▶ [Your objective]:
Starting with the line that contains "30.3 ×10⁻¹⁶ Ω m²", set down each line through the end of the entries below, exactly and with nothing added.

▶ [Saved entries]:
Formula  Symmetry  Method  Result
Mg5AgAu4  P4/mmm  r2SCAN  plasma frequency 8.13 eV; rms Fermi velocity 13.0 ×10⁵ m/s; resistivity times mean free path 9.99 ×10⁻¹⁶ Ω m²; lowest plasma frequency 8.04 eV; highest plasma frequency 8.17 eV; resistivity times mean free path along best axis 9.68 ×10⁻¹⁶ Ω m²
Ni₁₆Mg₆Ge₇  Fm3̄m, No. 225  r2SCAN  plasma frequency 2.41 eV; rms Fermi velocity 2.03 ×10⁵ m/s; resistivity times mean free path 19.8 ×10⁻¹⁶ Ω m²
Ag3ClF5  C2/m  r2SCAN  plasma frequency 1.16 eV; rms Fermi velocity 1.91 ×10⁵ m/s; resistivity times mean free path 77.3 ×10⁻¹⁶ Ω m²; lowest plasma frequency 0.51 eV; highest plasma frequency 1.48 eV; resistivity times mean free path along best axis 43.6 ×10⁻¹⁶ Ω m²
PdZn2Al  P63/mmc  r2SCAN  plasma frequency 6.75 eV; rms Fermi velocity 11.2 ×10⁵ m/s; resistivity times mean free path 12.5 ×10⁻¹⁶ Ω m²; lowest plasma frequency 5.52 eV; highest plasma frequency 7.30 eV; resistivity times mean free path along best axis 11.2 ×10⁻¹⁶ Ω m²
Mg₂Y₆C  C2/m, No. 12  r2SCAN  plasma frequency 1.00 eV; rms Fermi velocity 1.73 ×10⁵ m/s; resistivity times mean free path 91.9 ×10⁻¹⁶ Ω m²; lowest plasma frequency 0.77 eV; highest plasma frequency 1.25 eV; resistivity times mean free path along best axis 64.0 ×10⁻¹⁶ Ω m²
CuMoTiHf  F4̄3m, No. 216  r2SCAN  plasma frequency 4.55 eV; rms Fermi velocity 4.25 ×10⁵ m/s; resistivity times mean free path 10.2 ×10⁻¹⁶ Ω m²
In₄Au₃AgSr₂  P4̄m2, No. 115  r2SCAN  plasma frequency 4.98 eV; rms Fermi velocity 7.23 ×10⁵ m/s; resistivity times mean free path 14.9 ×10⁻¹⁶ Ω m²; lowest plasma frequency 3.45 eV; highest plasma frequency 5.59 eV; resistivity times mean free path along best axis 11.7 ×10⁻¹⁶ Ω m²
PtCoGe  P2₁/m, No. 11  r2SCAN  plasma frequency 4.48 eV; rms Fermi velocity 4.73 ×10⁵ m/s; resistivity times mean free path 14.7 ×10⁻¹⁶ Ω m²; lowest plasma frequency 3.84 eV; highest plasma frequency 5.09 eV; resistivity times mean free path along best axis 12.1 ×10⁻¹⁶ Ω m²
IrCuSn4  I41/amd  r2SCAN  plasma frequency 4.61 eV; rms Fermi velocity 7.51 ×10⁵ m/s; resistivity times mean free path 18.5 ×10⁻¹⁶ Ω m²; lowest plasma frequency 4.60 eV; highest plasma frequency 4.61 eV; resistivity times mean free path along best axis 18.4 ×10⁻¹⁶ Ω m²
Co3Pt12Cu  P4/mmm  r2SCAN  plasma frequency 5.28 eV; rms Fermi velocity 4.35 ×10⁵ m/s; resistivity times mean free path 8.69 ×10⁻¹⁶ Ω m²; lowest plasma frequency 5.19 eV; highest plasma frequency 5.33 eV; resistivity times mean free path along best axis 8.47 ×10⁻¹⁶ Ω m²
PbPd₂Tm₂  P4/mbm, No. 127  r2SCAN  plasma frequency 4.52 eV; rms Fermi velocity 5.89 ×10⁵ m/s; resistivity times mean free path 15.5 ×10⁻¹⁶ Ω m²; lowest plasma frequency 3.84 eV; highest plasma frequency 5.63 eV; resistivity times mean free path along best axis 11.6 ×10⁻¹⁶ Ω m²
Zn₂PtCaSi  Imm2, No. 44  r2SCAN  plasma frequency 5.74 eV; rms Fermi velocity 7.32 ×10⁵ m/s; resistivity times mean free path 11.2 ×10⁻¹⁶ Ω m²; lowest plasma frequency 5.35 eV; highest plasma frequency 6.29 eV; resistivity times mean free path along best axis 9.26 ×10⁻¹⁶ Ω m²
BiSn₃Ir₄Sr₂  P4̄m2, No. 115  r2SCAN  plasma frequency 3.33 eV; rms Fermi velocity 4.40 ×10⁵ m/s; resistivity times mean free path 20.5 ×10⁻¹⁶ Ω m²; lowest plasma frequency 1.91 eV; highest plasma frequency 3.85 eV; resistivity times mean free path along best axis 15.7 ×10⁻¹⁶ Ω m²
Sn₃CoLa₃  C2/m, No. 12  r2SCAN  plasma frequency 1.11 eV; rms Fermi velocity 1.96 ×10⁵ m/s; resistivity times mean free path 89.3 ×10⁻¹⁶ Ω m²; lowest plasma frequency 0.93 eV; highest plasma frequency 1.21 eV; resistivity times mean free path along best axis 68.7 ×10⁻¹⁶ Ω m²
MnHo₆Te₂  P6̄2m, No. 189  r²SCAN+rVV10  plasma frequency 1.79 eV; rms Fermi velocity 2.74 ×10⁵ m/s; resistivity times mean free path 47.1 ×10⁻¹⁶ Ω m²; lowest plasma frequency 1.48 eV; highest plasma frequency 2.30 eV; resistivity times mean free path along best axis 30.3 ×10⁻¹⁶ Ω m²
CoPt4  I4/m  r2SCAN  plasma frequency 4.74 eV; rms Fermi velocity 3.83 ×10⁵ m/s; resistivity times mean free path 9.56 ×10⁻¹⁶ Ω m²; lowest plasma frequency 4.73 eV; highest plasma frequency 4.78 eV; resistivity times mean free path along best axis 8.74 ×10⁻¹⁶ Ω m²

▶ [Finished exercise]:
MnHo₆Te₂  P6̄2m, No. 189  r²SCAN+rVV10  plasma frequency 1.79 eV; rms Fermi velocity 2.74 ×10⁵ m/s; resistivity times mean free path 47.1 ×10⁻¹⁶ Ω m²; lowest plasma frequency 1.48 eV; highest plasma frequency 2.30 eV; resistivity times mean free path along best axis 30.3 ×10⁻¹⁶ Ω m²
CoPt4  I4/m  r2SCAN  plasma frequency 4.74 eV; rms Fermi velocity 3.83 ×10⁵ m/s; resistivity times mean free path 9.56 ×10⁻¹⁶ Ω m²; lowest plasma frequency 4.73 eV; highest plasma frequency 4.78 eV; resistivity times mean free path along best axis 8.74 ×10⁻¹⁶ Ω m²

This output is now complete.